Task brief: Nothing in the data may be altered as it is transcribed.

Input material:

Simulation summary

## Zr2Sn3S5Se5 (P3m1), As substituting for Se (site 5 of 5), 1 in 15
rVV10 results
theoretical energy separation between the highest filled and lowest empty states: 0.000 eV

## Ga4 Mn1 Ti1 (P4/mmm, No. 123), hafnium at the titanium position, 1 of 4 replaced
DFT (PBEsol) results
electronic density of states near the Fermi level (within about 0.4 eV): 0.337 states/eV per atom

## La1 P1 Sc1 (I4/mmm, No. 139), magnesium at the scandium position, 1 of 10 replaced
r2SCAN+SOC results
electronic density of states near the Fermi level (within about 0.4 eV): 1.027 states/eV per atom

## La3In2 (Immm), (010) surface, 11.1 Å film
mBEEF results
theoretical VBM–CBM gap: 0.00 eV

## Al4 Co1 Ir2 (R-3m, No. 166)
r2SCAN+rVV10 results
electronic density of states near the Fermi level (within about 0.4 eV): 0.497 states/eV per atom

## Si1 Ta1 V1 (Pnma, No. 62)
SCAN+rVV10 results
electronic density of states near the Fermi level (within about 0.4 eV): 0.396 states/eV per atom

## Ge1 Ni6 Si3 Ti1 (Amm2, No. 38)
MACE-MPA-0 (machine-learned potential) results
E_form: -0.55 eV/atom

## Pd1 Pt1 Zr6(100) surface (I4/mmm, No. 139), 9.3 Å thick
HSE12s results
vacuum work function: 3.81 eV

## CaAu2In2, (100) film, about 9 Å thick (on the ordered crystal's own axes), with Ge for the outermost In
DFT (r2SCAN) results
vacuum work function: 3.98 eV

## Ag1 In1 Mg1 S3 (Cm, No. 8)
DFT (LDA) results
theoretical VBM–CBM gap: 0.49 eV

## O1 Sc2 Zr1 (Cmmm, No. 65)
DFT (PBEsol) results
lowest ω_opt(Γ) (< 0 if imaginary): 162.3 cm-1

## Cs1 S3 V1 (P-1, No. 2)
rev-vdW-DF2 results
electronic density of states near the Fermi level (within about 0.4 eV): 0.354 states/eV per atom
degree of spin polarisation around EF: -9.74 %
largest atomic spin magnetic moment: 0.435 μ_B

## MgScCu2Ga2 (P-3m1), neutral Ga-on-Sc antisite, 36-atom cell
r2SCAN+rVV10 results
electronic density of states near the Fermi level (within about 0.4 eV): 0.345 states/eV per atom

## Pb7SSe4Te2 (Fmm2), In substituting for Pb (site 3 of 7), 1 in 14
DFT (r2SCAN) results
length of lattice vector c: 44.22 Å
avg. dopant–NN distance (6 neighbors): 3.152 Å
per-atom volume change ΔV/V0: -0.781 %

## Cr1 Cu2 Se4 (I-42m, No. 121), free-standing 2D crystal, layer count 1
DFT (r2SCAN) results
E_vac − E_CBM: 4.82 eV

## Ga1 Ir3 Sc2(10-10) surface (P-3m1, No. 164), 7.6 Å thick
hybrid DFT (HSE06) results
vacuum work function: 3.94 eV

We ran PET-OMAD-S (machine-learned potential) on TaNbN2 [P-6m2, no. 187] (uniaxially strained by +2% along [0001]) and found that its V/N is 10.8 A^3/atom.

Finished exercise:
Simulation summary

## Zr2Sn3S5Se5 (P3m1), As substituting for Se (site 5 of 5), 1 in 15
rVV10 results
theoretical energy separation between the highest filled and lowest empty states: 0.000 eV

## Ga4 Mn1 Ti1 (P4/mmm, No. 123), hafnium at the titanium position, 1 of 4 replaced
DFT (PBEsol) results
electronic density of states near the Fermi level (within about 0.4 eV): 0.337 states/eV per atom

## La1 P1 Sc1 (I4/mmm, No. 139), magnesium at the scandium position, 1 of 10 replaced
r2SCAN+SOC results
electronic density of states near the Fermi level (within about 0.4 eV): 1.027 states/eV per atom

## La3In2 (Immm), (010) surface, 11.1 Å film
mBEEF results
theoretical VBM–CBM gap: 0.00 eV

## Al4 Co1 Ir2 (R-3m, No. 166)
r2SCAN+rVV10 results
electronic density of states near the Fermi level (within about 0.4 eV): 0.497 states/eV per atom

## Si1 Ta1 V1 (Pnma, No. 62)
SCAN+rVV10 results
electronic density of states near the Fermi level (within about 0.4 eV): 0.396 states/eV per atom

## Ge1 Ni6 Si3 Ti1 (Amm2, No. 38)
MACE-MPA-0 (machine-learned potential) results
E_form: -0.55 eV/atom

## Pd1 Pt1 Zr6(100) surface (I4/mmm, No. 139), 9.3 Å thick
HSE12s results
vacuum work function: 3.81 eV

## CaAu2In2, (100) film, about 9 Å thick (on the ordered crystal's own axes), with Ge for the outermost In
DFT (r2SCAN) results
vacuum work function: 3.98 eV

## Ag1 In1 Mg1 S3 (Cm, No. 8)
DFT (LDA) results
theoretical VBM–CBM gap: 0.49 eV

## O1 Sc2 Zr1 (Cmmm, No. 65)
DFT (PBEsol) results
lowest ω_opt(Γ) (< 0 if imaginary): 162.3 cm-1

## Cs1 S3 V1 (P-1, No. 2)
rev-vdW-DF2 results
electronic density of states near the Fermi level (within about 0.4 eV): 0.354 states/eV per atom
degree of spin polarisation around EF: -9.74 %
largest atomic spin magnetic moment: 0.435 μ_B

## MgScCu2Ga2 (P-3m1), neutral Ga-on-Sc antisite, 36-atom cell
r2SCAN+rVV10 results
electronic density of states near the Fermi level (within about 0.4 eV): 0.345 states/eV per atom

## Pb7SSe4Te2 (Fmm2), In substituting for Pb (site 3 of 7), 1 in 14
DFT (r2SCAN) results
length of lattice vector c: 44.22 Å
avg. dopant–NN distance (6 neighbors): 3.152 Å
per-atom volume change ΔV/V0: -0.781 %

## Cr1 Cu2 Se4 (I-42m, No. 121), free-standing 2D crystal, layer count 1
DFT (r2SCAN) results
E_vac − E_CBM: 4.82 eV

## Ga1 Ir3 Sc2(10-10) surface (P-3m1, No. 164), 7.6 Å thick
hybrid DFT (HSE06) results
vacuum work function: 3.94 eV

We ran PET-OMAD-S (machine-learned potential) on TaNbN2 [P-6m2, no. 187] (uniaxially strained by +2% along [0001]) and found that its V/N is 10.8 A^3/atom.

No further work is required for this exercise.